Work item - Instruction for the entries that follow: retype exactly the lines from the line with "According to RPBE//rev-vdW-DF2, CCHCHCHCCHCH2CO" to the line with "At the RPBE", both included, and omit all others.

Material supplied -

DFT results

According to RPBE//rev-vdW-DF2, CCHCHCHCCHCH2CO adsorbed on Rh(211) (remark: the same calculation in rev-vdW-DF2 missed its lab check) has a formation energy relative to CH4(g), H2O(g) and H2(g) of 10.37 eV.
According to ωB97M-V/SMD//B3LYP-D4, the first transition state in the aqueous cleavage of the Si-Si bond of SiF-Si at a corner of a ten-atom cage cut from silicon and capped with H, as on a (111) face (a cluster model of silicon) by HF2⁻ (3 further explicit waters, etchant at 1 mol/L, associative path; at this point: Si-F forms) has a Si–Si(leaving group) Wiberg bond index of 0.95, a charge of the central Si in Knizia's intrinsic atomic orbital scheme of 0.71 e, an IAO partial charge of the leaving silicon atom of 0.20 e and a bond order (Wiberg) of the nascent Si–F bond of 0.20.
At the rev-vdW-DF2 level, Fe adatom on free-standing 1H-TaS2 monolayer with a Ta monovacancy (initial adsorption site, periodic layer of 47 atoms per supercell) shows an adatom-side work function of 6.07 eV.
At the ωB97M-V/SMD//B3LYP-D4 with no outer waters level, the aqueous conversion of [Cu(C3H4N2)(OH)(H2O)3]⁺ (square pyramidal, doublet, ligand bound by 1 ring N, protonated at ring N) to [Cu(C3H4N2)(OH)(H2O)4]⁺ (octahedral, doublet, ligand bound by 1 ring N, protonated at ring N) (balanced by liquid water; ligand, in any protonation state: pyrazole) (remark: not checked against measurements) shows a ΔG⦵ at 25 °C of 6.6 kJ/mol.
At the RPBE level, Ru solute at the Σ9 (111)/(-1-15)[1-10] asymmetric tilt GB in fcc Cu (areal solute density 1/1.00 nm⁻²) (remark: the same calculation in r2SCAN missed its lab check) shows a solute binding energy at the most stable site relative to a substitutional site in bulk Cu, negative if bound of -0.07 eV.
At the r²SCAN+rVV10 level, polar orthorhombic (Pca21) ZrO2 with Si on 6.25% of the cation sites ((111) film at -1% biaxial strain, one quasi-random Zr30Si2O64 cell) shows a volume/cation of 33.48 Å3, a mean polar off-site displacement of the anion sublattice from fluorite of 0.219 Å and a σ_∥ (mean in-plane stress, tensile positive) of -3.9 GPa.
At the harmonic transition-state theory on optB88-vdW//rev-vdW-DF2 level, IrF2* → IrF* + F* on Ir(111) (remark: the same calculation in rev-vdW-DF2 missed its lab check on barriers) shows a log10 of the forward rate constant in s⁻¹ at 200 °C of 10.8, a log10 of the forward rate constant in s⁻¹ at 300 °C of 11.0, a log10 of the forward rate constant in s⁻¹ at 400 °C of 11.2 and a log10 of the backward rate constant in site⁻¹ s⁻¹ at 300 °C and unit coverages of 8.4.
According to ωB97X-D3(BJ), the reactant complex of the gas-phase reaction MoO2Br2 + SiH3OH → MoO(OSiH3)(OH)Br2 (singlet; second reactant: a molecular model of a lone silanol, in its smallest model; surface modeled: silica) has a r_H–O (bond cleaved in the reaction) of 0.97 Å, a MBO of the H–O bond that breaks in the reaction of 0.92, a Mo–O separation for the bond created by the reaction of 2.37 Å, a bond order (Mayer) of the Mo–O bond formed on going from reactants to products of 0.20, a H–O separation for the bond created by the reaction of 3.34 Å and a bond order (Mayer) of the H–O bond formed on going from reactants to products of 0.00.
According to HSE06-D3(BJ) on r²SCAN+rVV10 geometries, defect-free freestanding graphene with one Ne atom on it (remark: r2SCAN+rVV10 missed its lab check on the few such cases measured; bonds of the sheet break open; partly strain, at r2SCAN+rVV10's lattice constant) has an energy of the penetration transition state with respect to the free gas of 16.29 eV and a permeation barrier from the physisorbed state of 16.32 eV.
At the r²SCAN+rVV10 level, the reaction Zr* + F* + Sn(acac)2(g) → Zr(acac)* + SnF(acac)(g) at a top Zr atom (originally bonded to already come out onto the surface, 6.4 Å from its site, and has 6 F) on fluorinated monoclinic ZrO2(-111), with 18.0 F per nm² (in a rebuilt form of the surface, 1.33 nm² cell) (remark: not checked against measurements; includes a rearrangement of the surface; the surface has many rebuilt forms, and lower ones may exist; the surface is metastable, as it has a lower form) shows a reaction energy of the ligand's uptake of -1.12 eV.
According to transition-state theory on optB88-vdW//r²SCAN+rVV10, the reaction Ru(tmm)(CO)3 → Ru(tmm)(CO)2* + CO (Ru(tmm)(CO)3 = tricarbonyl(trimethylenemethane)ruthenium) at a full inhibitor layer of acetylacetone (enol) (bound by Hacac + NH2* → C5H7O2* + NH3; 3.4 per nm²), less one molecule per cell, on amorphous Si3N4 with 4.3 NH2 and 4.3 NH per nm² (1.16 nm² cell, gas at 10 Pa) (remark: not checked against measurements; from a constrained structure, not a true saddle; its edge-sharing tetrahedra may be unusually reactive; one patch of a glass that a learned potential made; the slab has a lower form; with estimated vibrations) has a log10 of net reaction events per site per second at 150 °C, disregarding competing reactions of -12.4, a log10 of net reaction events per site per second at 250 °C, disregarding competing reactions of -9.9 and a log10 of net reaction events per site per second at 350 °C, disregarding competing reactions of -8.3.
At the RPA@PBEsol//r²SCAN+rVV10 level, AlCl3/monolayer WS2, freestanding (non-dissociative adsorption, θ = 0.72 nm⁻²) (remark: not checked against measurements; counts from the monomer, though the vapour can be largely dimers) shows an E_slab+ads − E_slab − E_ads,free of -0.57 eV.
According to RPBE//r²SCAN+rVV10, the reaction Hf* + F* + H2(g) → HfH* + HF(g) at the added Hf atom (originally bonded to 6 F) on HfF4(100) slab with one more HfF4 unit (surface unit cell of 1.52 nm²) (remark: not checked against measurements) has a reaction energy of the ligand's uptake of 2.35 eV.
According to r²SCAN ΔSCF on r²SCAN+rVV10 geometries, a Cl atom (in ClMoO2; bonded to Mo, and to Hf of the surface) of reacted MoO2Cl2 (split into ClMoO2 (on Hf and O) and Cl (on Hf)) on pristine monoclinic HfO2(001) (coverage 0.95 × 10¹⁴ cm⁻²) (remark: not checked against measurements; the surface is metastable, as it has a lower form; other products may be lower) has a ΔBE(Cl 2p3/2) vs. Cl bonded to Mo in MoO2Cl2(g) of -2.67 eV, an initial-state component of the Cl 2p3/2 binding energy shift with respect to Cl bound to Mo in gaseous MoO2Cl2 of -1.39 eV and a Cl 2p3/2 BE shift due to final-state effects, referenced to Cl bound to Mo in MoO2Cl2 vapor of -1.28 eV.
At the r2SCAN level, an O atom (bonded to 2 In, 1 Ga and 1 Zn; to 1 In, 1 Ga and 2 Zn without the defect; 2.23 Å from the defect) at an O vacancy holding one H (charge -1; as H on metal; the missing O was bonded to 1 In, 1 Ga and 2 Zn; nearest metals Ga at 1.5 Å, In at 1.9 Å, Zn at 2.2 Å, In at 3.0 Å and In at 3.6 Å) in amorphous In-Ga-Zn oxide (In:Ga:Zn = 2:1:2) (remark: such values missed their lab check; a learned potential made the glass; metals trap two of the electrons, and in HSE06 such forms are almost never as stable as charge +1) shows a ¹⁷O quadrupole coupling constant (C_Q) of 2.41 MHz and an asymmetry parameter of the nuclear quadrupole interaction of 0.56.
According to PBEsol, random substitution of nitrogen by chlorine in tantalum mononitride (P-6m2) (concentration 24% on the nitrogen sublattice, 11.8 per 100 sites overall) (remark: the lattice partly rebuilt itself on relaxing; a cell changed shape, which a film might not allow; not fully relaxed) has a density of states at the Fermi level of 0.35 states/(eV atom).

Problem solution -
According to RPBE//rev-vdW-DF2, CCHCHCHCCHCH2CO adsorbed on Rh(211) (remark: the same calculation in rev-vdW-DF2 missed its lab check) has a formation energy relative to CH4(g), H2O(g) and H2(g) of 10.37 eV.
According to ωB97M-V/SMD//B3LYP-D4, the first transition state in the aqueous cleavage of the Si-Si bond of SiF-Si at a corner of a ten-atom cage cut from silicon and capped with H, as on a (111) face (a cluster model of silicon) by HF2⁻ (3 further explicit waters, etchant at 1 mol/L, associative path; at this point: Si-F forms) has a Si–Si(leaving group) Wiberg bond index of 0.95, a charge of the central Si in Knizia's intrinsic atomic orbital scheme of 0.71 e, an IAO partial charge of the leaving silicon atom of 0.20 e and a bond order (Wiberg) of the nascent Si–F bond of 0.20.
At the rev-vdW-DF2 level, Fe adatom on free-standing 1H-TaS2 monolayer with a Ta monovacancy (initial adsorption site, periodic layer of 47 atoms per supercell) shows an adatom-side work function of 6.07 eV.
At the ωB97M-V/SMD//B3LYP-D4 with no outer waters level, the aqueous conversion of [Cu(C3H4N2)(OH)(H2O)3]⁺ (square pyramidal, doublet, ligand bound by 1 ring N, protonated at ring N) to [Cu(C3H4N2)(OH)(H2O)4]⁺ (octahedral, doublet, ligand bound by 1 ring N, protonated at ring N) (balanced by liquid water; ligand, in any protonation state: pyrazole) (remark: not checked against measurements) shows a ΔG⦵ at 25 °C of 6.6 kJ/mol.
At the RPBE level, Ru solute at the Σ9 (111)/(-1-15)[1-10] asymmetric tilt GB in fcc Cu (areal solute density 1/1.00 nm⁻²) (remark: the same calculation in r2SCAN missed its lab check) shows a solute binding energy at the most stable site relative to a substitutional site in bulk Cu, negative if bound of -0.07 eV.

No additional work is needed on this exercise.